◆ **What you need to do**:
Here is a listing; work out how many of its lines contain the word "structures", and state only that number.

◆ **Input material**:
※

Relaxed structures from a DFT study of randomly placed C atoms on Si sites in TiSi2 (Fddd); 11.9 per 100 lattice sites, or 18% of the Si sites

They can include metastable forms, forms that only their symmetry keeps from distorting, and reference structures, such as a clean host or a free molecule. Many lattices were held, and may come from another functional. Learned potentials proposed many of the starting structures, and made any amorphous part.

A periodic cell (25 C, 115 Si and 70 Ti atoms), relaxed in PBEsol with the lattice free:
210
Lattice="-4.8771 -12.0684 4.2275 4.6785 4.071 12.5978 -11.8334 7.937 4.3168" pbc="T T T"
C 0.088 0.008 0.848
Si -3.431 0.841 2.127
Ti -3.361 -1.902 2.196
Si -1.067 -0.792 2.225
Ti -2.638 -4.15 3.885
Si -7.013 0.115 4.018
Ti -4.798 -8.011 4.12
Si -2.081 1.121 4.136
Ti -7.309 3.743 4.097
Si -4.846 -5.304 4.192
Ti -7.172 -3.883 4.249
Ti -4.481 0.033 4.242
C -9.287 5.503 4.246
Si -4.698 -2.634 4.292
Si -2.347 -6.842 4.391
Si -2.216 -1.434 4.385
Ti 0.126 -0.248 4.479
Si -4.983 2.601 4.53
C -7.678 -1.615 4.557
C -6.556 2.588 5.651
Si -8.566 4.647 5.944
Si -1.441 -4.731 5.992
Si -1.001 3.433 6.046
Ti -10.683 5.967 5.988
C -7.793 -8.567 6.095
Ti -8.425 1.939 6.139
Ti -5.974 -10.067 6.187
Si -3.679 -8.831 6.229
Si -6.037 -7.368 6.229
Ti -6.061 -1.921 6.238
Si -10.872 0.635 6.2
Si -5.847 0.822 6.242
Si -10.862 3.306 6.152
Ti -3.649 -6.056 6.336
Si -6.054 -4.707 6.334
Si -3.615 -3.369 6.327
Si -8.441 -0.751 6.267
Ti -13.325 1.951 6.283
Si -12.993 4.594 6.32
Si -10.764 -7.505 6.447
Ti -8.387 -6.246 6.375
Si -8.446 -3.488 6.449
Ti -10.839 -2.071 6.424
Ti 0.961 1.604 6.359
Ti -3.175 1.772 6.367
Si -3.713 4.217 6.425
Si -10.727 -4.846 6.451
Si -3.514 -0.822 6.475
Ti -1.233 -2.149 6.62
C 0.538 -0.782 6.587
C -12.809 -1.454 6.965
C -1.108 1.98 7.272
Ti -6.127 2.984 7.675
Ti -7.328 -8.234 8.24
Si -11.967 2.854 8.229
Ti -9.359 3.898 8.206
Si -6.984 5.315 8.208
Ti -2.592 -8.018 8.328
Si -9.689 1.159 8.321
C -8.067 2.166 8.301
Si 2.215 2.717 8.289
Si -4.822 -9.55 8.351
Si -2.574 -4.878 8.397
Ti -4.969 -3.967 8.445
Si -7.206 -2.614 8.39
Si -14.235 -1.367 8.38
Ti -11.983 -0.097 8.43
Ti -7.195 0.186 8.419
Si -4.543 1.152 8.448
Ti -0.1 3.964 8.408
Si -9.406 6.516 8.358
Si -4.956 -6.761 8.461
Si -7.297 -5.222 8.499
Ti -14.405 -4.257 8.484
Si -12.005 -2.951 8.525
Si -9.542 -1.312 8.524
Si -4.832 -1.332 8.541
Si 0.138 -1.304 8.464
Si -2.437 5.153 8.519
Si -9.576 -6.827 8.594
Ti -9.58 -4.084 8.63
Ti -2.286 0.067 8.57
Si -2.372 2.706 8.578
Ti -0.053 -4.029 8.698
Si 0 1.286 8.709
Si -11.781 -5.733 8.796
Si -2.41 -2.535 9.015
C -3.439 -6.737 9.692
C -3.488 0.801 10.145
Si -8.057 2.789 10.129
Si -5.825 4.283 10.158
C -8.018 -4.614 10.324
Si -10.552 5.396 10.324
Ti -1.579 -6.223 10.396
Si -3.931 -5.052 10.515
Ti -11.026 2.033 10.489
Si 1.207 3.383 10.515
Ti -8.035 5.651 10.497
Ti -3.629 6.07 10.516
Ti -6.388 -6.062 10.603
Si -13.107 -4.822 10.603
Ti -8.475 -2.377 10.59
Ti -13.221 -2.186 10.6
Si -0.769 -0.877 10.611
Si -10.806 -0.802 10.604
C -13.238 1.247 10.628
Ti -5.517 1.735 10.638
Si -3.533 3.496 10.554
Si -1.149 4.725 10.613
Si -5.886 7.294 10.595
Si -8.281 8.449 10.643
Si -10.902 -3.29 10.66
Si -6.274 -0.788 10.664
Si 1.37 0.778 10.742
Si -15.457 -3.469 10.79
Ti -1.296 1.837 10.763
C -1.857 -2.512 10.884
Ti -3.668 -1.222 11.031
C -11.771 4.085 10.979
Ti -9.699 -5.6 11.219
C -9.206 1.548 11.185
Si -7.624 1.054 12.016
Si -0.312 -2.772 12.124
Si -5.454 -2.746 12.129
Si -3.359 1.318 12.066
Si -5.496 5.507 12.251
Ti -2.693 -3.802 12.437
Si -12.297 1.121 12.418
Si -0.381 -5.192 12.469
Ti -7.09 3.566 12.493
Si -2.702 -6.711 12.577
Si -5.061 -5.266 12.627
Ti -7.538 -4.21 12.595
Si 2.622 1.75 12.622
Si 0.144 2.71 12.634
Ti 2.435 4.21 12.618
Si -9.302 5.201 12.604
Ti -11.966 -4.219 12.742
Si -12.072 -1.408 12.689
Si -7.594 -1.371 12.722
Si -1.633 -0.164 12.721
Si -9.588 2.761 12.691
Si 0.019 5.406 12.68
Si -2.34 6.776 12.658
Ti -9.592 7.938 12.668
Si -14.31 -2.919 12.838
Si -9.74 -2.908 12.808
Si -4.707 3.101 12.781
Ti -2.374 4.061 12.801
Ti -4.684 7.903 12.806
Ti -9.912 0.062 12.871
Si -7.161 8.326 12.874
Ti -5.496 0.324 13.15
C -9.68 -4.943 13.199
Ti 1.035 -0.372 13.209
C -4.288 -1.874 13.401
C -8.328 7.713 14.4
Si 0.992 -3.293 14.474
Si -3.459 -0.475 14.54
Ti -6.567 6.321 14.464
Si -1.402 -7.281 14.572
Si -1.398 -4.568 14.592
Ti -1.199 -1.881 14.57
Ti -8.215 1.69 14.632
Si -8.237 4.238 14.587
Ti -8.21 10.013 14.591
Ti -3.754 -5.915 14.723
Si -3.774 -3.235 14.721
Si -13.376 -0.991 14.724
Si -10.813 2.055 14.685
Si -0.951 3.238 14.714
Si -3.85 6.318 14.717
Si -6.139 -4.694 14.77
Ti -6.14 -1.893 14.787
C -11.059 0.155 14.761
Si -0.98 0.786 14.809
Si -5.908 2.437 14.792
Ti -1.277 5.884 14.809
Si -8.435 -3.35 14.901
Si -8.6 -0.813 14.857
Ti -3.367 2.206 14.927
C -3.163 4.556 14.913
Ti -9.927 6.21 14.909
Ti -10.951 -2.041 14.963
C -6.454 0.395 15.001
C 0.956 -1.441 15.123
Si -5.749 8.893 15.439
Si -0.19 -6.542 16.494
Ti -7.77 7.697 16.504
Ti -12.029 0.037 16.633
Ti -9.815 3.924 16.557
Si -2.492 -2.522 16.691
Ti -4.888 3.933 16.665
Si -7.475 5.179 16.715
Si -5.163 6.607 16.695
Si -9.545 1.245 16.793
Si -2.56 -5.173 16.852
Ti -4.843 -3.992 16.92
Si -4.815 -1.272 16.88
Ti -7.236 -0.022 16.885
Si -4.842 1.3 16.899
Si -7.397 2.742 16.91
C -9.21 6.123 16.884
Si -7.223 -2.744 16.998
Si -9.523 -1.472 17.01
C -11.555 -1.903 17.186
Ti -10.804 2.016 18.818
Si -10.904 -0.732 18.864
Si -8.506 0.744 18.967
Ti -8.425 -1.978 19.198

A periodic cell (25 C, 115 Si and 70 Ti atoms), relaxed in PBEsol with the lattice free:
210
Lattice="-11.6027 -3.9346 -0.0729 2.4804 -12.1179 8.4477 -2.313 8.0704 12.613" pbc="T T T"
C -5.365 -1.634 0.236
Si -7.037 -2.677 0.274
C -6.434 -4.164 1.497
Ti -10.591 -5.643 2.045
C -0.904 -2.778 1.987
Si -8.405 -4.176 2.134
Ti -4.895 -2.742 2.228
C -10.325 -3.265 2.374
Si -1.719 -1.135 2.54
Si -6.945 -1.367 3.868
Ti -6.73 -4.008 4.011
Si -0.159 -2.938 3.974
Si -9.458 -2.53 4.014
Ti -4.535 -0.189 4.041
Si -6.869 -6.721 4.138
Ti -11.609 -4.02 4.126
Si -2.228 1.159 4.115
Ti -9.28 -8.092 4.197
Si -9.213 -5.408 4.176
Si -4.458 -5.317 4.247
C -5.244 -2.342 4.205
Si -0.464 -5.316 4.495
Ti -3.2 -2.879 4.548
C -2.201 -0.919 4.472
C -7.665 -11.445 5.953
Si -8.057 -3.266 6.073
Ti -5.789 -10.2 6.207
Si -10.382 -7.193 6.219
Si -10.358 -4.608 6.236
Ti -5.567 -2.096 6.245
Ti -1.135 -1.989 6.198
Si -7.948 -0.714 6.192
Si -5.647 0.743 6.177
Ti -3.195 2.47 6.245
Si -8.072 -8.821 6.261
Si -3.355 -8.822 6.263
Si -5.693 -7.375 6.256
Ti -7.999 -5.997 6.253
Ti -3.18 -5.881 6.279
Si -5.717 -4.793 6.251
Ti -10.4 -1.892 6.306
Si -3.31 -0.722 6.256
Si -1.077 1.074 6.331
Si -1.032 -7.36 6.387
Ti 1.09 -5.965 6.378
Si -10.181 0.645 6.437
Si 1.394 -8.635 6.509
C -0.96 -5.379 6.478
C -3.301 -2.93 6.585
C -1.032 3.015 6.838
C -9.176 -15.014 7.942
C -6.684 -13.362 7.974
Ti -7.697 -11.505 8.084
Ti -4.708 -12.058 8.336
C -6.057 -10.356 8.288
Si -4.526 -6.701 8.334
Si -11.504 -5.314 8.289
Ti 0.069 -4.141 8.339
Ti -4.538 -3.885 8.28
Si -2.257 -2.75 8.285
Ti -6.813 0.092 8.34
Si -4.42 1.408 8.348
Si -2.228 -10.737 8.391
Si 0.253 -9.675 8.447
Si -9.24 -9.265 8.422
Si -4.49 -9.288 8.406
Ti -6.849 -8.257 8.387
Si -9.172 -6.723 8.354
Si -2.124 -5.354 8.405
Si -6.842 -5.112 8.375
Ti -9.079 -3.897 8.354
Si -9.136 -1.238 8.361
Si -4.534 -1.154 8.394
Si -6.839 2.835 8.38
Ti -2.124 -8.146 8.462
Si -11.504 -2.699 8.49
Ti -11.492 0.005 8.482
Ti -2.249 0.098 8.462
Si -9.132 1.41 8.463
Si -2.156 2.901 8.474
Si 0.34 -7.056 8.608
C -6.77 -3.073 8.648
C -2.177 5.109 8.872
Ti 1.878 -11.039 10.042
Ti -6.417 -13.617 10.103
C -3.495 1.31 10.143
Si -3.31 -12.575 10.25
Si -0.883 -11.47 10.336
Si -5.877 -11.091 10.322
C -7.645 -11.965 10.377
C 1.067 -6.895 10.405
Si -1.072 -3.261 10.432
Si -5.706 -3.233 10.401
Ti -7.926 -2.002 10.413
Ti -5.623 2.125 10.429
Si -5.699 4.871 10.431
Ti -3.309 -10.028 10.503
Si -8.04 -7.34 10.483
Si -3.377 -7.3 10.466
Ti -10.335 -5.99 10.458
Ti -5.701 -6.017 10.487
Si -8.024 -4.744 10.53
Si -3.411 -4.703 10.457
Si -10.293 -3.289 10.506
Ti -3.357 -1.982 10.468
Si -1.003 -0.782 10.494
Si -10.313 -0.658 10.542
Si -5.632 -0.595 10.482
Si -7.955 0.747 10.525
Si -12.712 0.784 10.532
Ti -10.38 2.091 10.531
Si -8.027 3.435 10.5
Ti -3.344 5.94 10.548
Si -10.513 -8.785 10.598
Si -5.667 -8.667 10.578
Si -1.009 -8.737 10.625
Ti -1.058 -6.03 10.561
Si -3.406 3.274 10.646
Ti -8.32 -10.06 10.74
Ti -1.346 1.811 10.7
Si -9.467 -12.424 10.794
C -0.085 -5.078 12.335
Ti -4.058 0.363 12.284
Ti 0.342 -7.391 12.446
Ti -6.866 -12.05 12.58
Si -4.474 -10.876 12.571
Si -2.148 -9.537 12.635
Ti -9.23 -8.074 12.616
Ti -4.452 -8.057 12.625
Si -6.853 -6.698 12.601
Si -9.191 -5.305 12.624
Si -4.496 -5.32 12.609
Ti -2.153 -4.098 12.564
Ti -6.825 -3.979 12.597
Ti -11.542 -3.896 12.602
Si 0.102 -2.897 12.616
Si -9.144 -2.617 12.598
Si -4.507 -2.632 12.618
Si -2.152 -1.267 12.588
Si -11.603 -1.151 12.614
Si -6.772 -1.241 12.614
Ti -9.19 0.115 12.638
Si -6.686 1.358 12.588
Si -9.073 2.667 12.606
Ti -6.902 4.207 12.592
Si -2.69 7.146 12.605
Si -6.781 -9.364 12.664
Si -2.192 -6.83 12.668
Si -11.592 1.589 12.674
Si -4.618 2.9 12.666
Ti -11.993 4.508 12.661
Ti -2.325 4.219 12.822
C -2.052 0.768 12.947
Si -4.525 5.291 13.081
Si -9.017 -10.671 13.154
Si -0.596 -5.203 14.233
C -1.058 -7.215 14.345
Ti -5.529 -10.043 14.745
Si -7.961 -8.725 14.727
Si -3.203 -8.657 14.734
Si -5.656 -7.331 14.699
Ti -8.003 -6.043 14.736
Si -10.361 -4.722 14.707
Si -5.661 -4.749 14.669
Si -3.325 -3.318 14.652
Ti -1.058 -2.066 14.703
Ti -10.389 -1.978 14.703
Si -7.998 -0.696 14.655
Si -1.148 0.719 14.747
Si -10.44 0.77 14.709
Ti -3.462 1.852 14.669
Ti -7.832 2.011 14.726
Si -10.351 -7.271 14.76
Ti -3.185 -5.97 14.76
Si -7.977 -3.274 14.752
Si -12.783 -0.755 14.753
Si -3.472 -0.773 14.794
Ti -5.723 -2.048 14.887
Si -5.515 3.387 14.865
Ti 0.843 -7.06 15.289
C -5.792 1.518 15.474
C -7.007 -3.014 16.567
C -4.551 -1.156 16.552
Ti -1.768 -7.646 16.666
Si -9.198 -1.229 16.737
Ti -6.794 -0.043 16.737
Si -9.131 -9.474 16.783
Si -4.527 -6.696 16.793
Si -11.526 -5.39 16.826
Si -6.809 -5.159 16.82
Ti -0.036 -4.505 16.786
Ti -9.12 -3.985 16.821
Ti -4.689 -3.687 16.772
Si -2.105 -2.788 16.774
Si -4.517 0.801 16.788
Ti -6.802 -8.044 16.851
Si -9.154 -6.769 16.885
Ti -2.202 -0.114 16.901
Si -11.398 -2.748 17.031
Si -2.592 -5.138 17.395
C -3.989 -4.383 18.591
Ti -3.361 -2.075 18.842
Si -10.243 -8.714 18.878
Si -8.026 -4.856 18.921
Ti -10.342 -5.942 19.033
Si -5.712 -3.299 18.973
Si -7.885 -7.383 19.068
Ti -5.57 -5.93 19.055
Si -1.083 -3.488 19.121
Ti -3.2 -4.861 20.431

A periodic cell (25 C, 115 Si and 70 Ti atoms), relaxed in PBEsol with the lattice free:
210
Lattice="-11.8802 -0.0509 -4.169 -2.4295 -11.981 8.3424 -2.3503 7.9839 12.5311" pbc="T T T"
Si -8.122 -0.763 -2.199
Ti -10.64 -2.153 -2.08
Si -10.601 0.673 -2.056
Ti -9.34 -3.978 -0.054
Ti -11.877 -0.311 -0.146
Si -11.759 -3 0.01
Si -7.011 -2.691 -0.028
Si -9.363 -1.307 -0.048
Si -4.676 -1.339 -0.01
Ti -7.08 0.071 0.064
Si -9.496 1.18 0.058
Ti -2.233 -0.101 0.156
Ti -11.611 -5.325 1.506
Si -8.209 -4.669 1.94
C -0.941 -1.143 1.978
Si -10.577 -0.718 1.98
Si -5.887 -3.346 2.141
Si -10.427 -3.174 2.106
Si -1.182 -3.194 2.095
Ti -12.908 -2.235 2.089
Ti -8.202 -1.977 2.118
Ti -3.446 -1.98 2.118
Si -5.845 -0.734 2.118
Si -3.357 0.821 2.143
Ti -10.741 2.119 2.118
Si -13.103 -7.447 2.193
Si -12.825 0.68 2.219
Si -8.226 1.524 2.263
Ti -5.643 1.958 2.277
C -13.439 -4.538 2.452
Si -9.639 -5.331 3.936
Ti -11.878 -4.038 3.985
Ti -7.144 3.471 4.023
C -8.067 -6.524 4.099
Si -4.791 -5.549 4.133
Ti -7.215 -4.271 4.115
Ti -9.612 0.124 4.103
C -11.838 0.899 4.135
C -7.84 1.251 4.141
Si -11.847 -6.682 4.18
Si -9.401 -2.698 4.234
Si -11.874 -1.168 4.155
Si -7.133 -0.728 4.152
Ti -4.576 0.019 4.205
Si -9.759 3.507 4.17
Si -11.924 -9.22 4.32
Si -4.728 -2.752 4.292
Si -2.329 -1.511 4.285
Si -2.197 0.925 4.262
Ti -2.239 -4.171 4.43
Ti -9.526 -8.073 4.487
C -5.221 2.061 4.665
Si -13.377 4.269 4.714
Si -1.176 2.936 5.1
C -4.104 4.23 5.94
Si -13.173 -3.309 5.986
Ti -13.154 1.97 6.011
Si -8.28 4.722 6.004
C -4.365 -3.594 6.094
Si -5.996 0.73 6.082
Si -10.849 0.828 6.108
Ti -8.437 2.011 6.061
Si -5.811 3.242 6.128
Si -5.843 -7.342 6.178
Ti -8.358 -6.197 6.188
Ti -3.495 -5.825 6.248
Si -6.014 -4.896 6.15
Si -10.654 -4.813 6.169
Si -8.444 -0.787 6.233
Si -8.262 -10.946 6.302
Ti -10.654 -10.002 6.302
Ti -5.844 -9.977 6.32
Ti -13.072 -5.905 6.33
Si -8.232 -3.321 6.343
Ti -10.764 -2.129 6.28
Ti -6.002 -2.019 6.299
Si -13.105 -0.82 6.277
Si -3.485 -0.733 6.328
Ti -3.425 2.086 6.332
C -8.588 -8.846 6.385
Si -3.548 -8.711 6.354
Si -10.832 -7.274 6.477
Si -13.055 -8.7 6.578
Si -10.887 3.257 6.612
C -12.704 4.076 6.58
C -11.986 -4.079 7.375
Ti -4.869 -3.908 8.109
Si -2.579 -2.626 8.114
Si -11.882 5.134 8.145
Ti -7.175 -8.03 8.223
C -7.2 -3.03 8.18
Si -7.14 2.688 8.226
Ti -4.497 3.994 8.196
Si -9.378 -9.252 8.288
Si -4.688 -6.578 8.338
Si -7.168 -5.178 8.306
Si -2.371 -5.163 8.335
Ti -14.051 -4.164 8.285
Si -9.522 -1.282 8.344
Ti -11.857 -0.031 8.326
Ti -7.146 -0.022 8.277
Si -14.199 1.188 8.268
Si -4.812 1.276 8.266
Si -9.614 1.42 8.293
Ti -14.172 3.823 8.281
Ti -9.333 4.241 8.29
Si -6.953 5.285 8.297
Si -7.059 -10.792 8.406
Ti -9.489 -3.978 8.376
Si -14.216 -1.418 8.378
Si -4.773 -1.268 8.357
Ti -2.289 0.217 8.371
Si -2.407 -10.664 8.458
C -13.805 -8.758 8.468
Ti -2.373 -7.928 8.51
Si -9.551 -6.673 8.488
C -2.898 5.557 8.487
Si -14.235 6.635 8.516
C -9.404 6.779 8.544
Si -4.818 -9.243 8.614
Si -11.768 -2.67 8.582
C -2.583 2.67 8.63
Ti -11.865 -7.986 8.757
Si -14.332 -6.95 9.105
C -12.727 -6.215 9.703
C -6.546 -8.481 10.12
Ti -8.255 -2.186 10.329
Ti -8.219 6.022 10.314
Ti -6.107 -6.221 10.377
Si -8.351 -4.896 10.444
Si -5.87 -3.462 10.374
Ti -3.55 -2.119 10.41
Si -5.982 -0.804 10.423
Si -13.026 0.615 10.404
Si -8.362 0.635 10.424
Si -3.659 0.564 10.432
Ti -5.968 1.915 10.392
Si -3.622 3.119 10.37
Si -8.266 3.301 10.369
Si -5.852 4.612 10.372
Si -10.587 4.659 10.4
Si -8.328 -7.486 10.479
Si -12.797 -4.536 10.46
Si -10.662 -0.745 10.501
Ti -10.78 2.023 10.459
Ti -3.404 5.883 10.464
Si -5.788 7.277 10.495
Si -3.749 -7.238 10.608
Si -10.631 -3.456 10.599
Ti -13.041 -2.071 10.554
Ti -3.425 -9.876 10.696
Ti -10.879 -6.319 10.741
C -11.306 -8.605 10.779
Si -13.371 3.086 10.883
C -2.98 -5.904 11.74
Ti -13.721 -6.446 11.814
Ti -5.885 -8.837 12.084
C -14.807 2.311 12.23
Ti -7.086 -4.098 12.485
Si -4.666 -2.931 12.501
Si -7.097 -1.419 12.519
Ti -4.714 -0.151 12.533
Si -7.107 1.17 12.53
Si -9.384 2.6 12.469
Si -4.781 2.587 12.519
Ti -7.054 3.932 12.518
Si -4.711 5.156 12.499
Si -7.013 -6.689 12.613
Si -9.407 -5.465 12.575
Si -4.687 -5.481 12.553
Si -14.213 -3.026 12.642
Si -9.451 -2.815 12.614
Si -11.837 -1.245 12.603
Ti -14.205 0.019 12.597
Ti -9.469 -0.075 12.692
Ti -11.962 -4.18 12.786
Si -11.896 1.34 12.766
C -11.892 -6.524 12.852
C -14.273 -5.007 13.12
Ti -8.16 -6.134 14.617
Si -3.451 -3.42 14.637
Ti -5.739 -2.081 14.616
Si -5.896 0.595 14.612
Ti -3.593 1.85 14.576
Ti -12.827 -5.698 14.726
Si -15.356 -4.85 14.702
Si -10.357 -4.659 14.655
Si -6.044 -4.591 14.665
Si -8.211 -2.206 14.709
Ti -10.698 -2.028 14.733
Si -13.05 -1.127 14.733
Si -3.479 -0.819 14.668
Ti -8.326 1.786 14.661
Si -5.883 3.264 14.676
Ti -4.744 -6.901 14.822
Ti -15.346 -2.135 14.751
C -12.916 -3.151 14.897
Si -10.575 0.567 14.932
C -8.851 -0.39 15.092
Si -11.882 -3.192 16.639
Ti -7.15 -0.21 16.573
Si -7.071 -5.36 16.738
Ti -4.607 -4.276 16.738
Ti -14.208 -4.032 16.691
Si -4.719 1.188 16.737
Ti -9.423 -3.905 16.765
Si -6.963 -2.856 16.758
Si -4.667 -1.429 16.806
Si -9.576 -1.16 16.887
Si -5.82 -3.359 18.869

※

◆ **Expected answer**:
2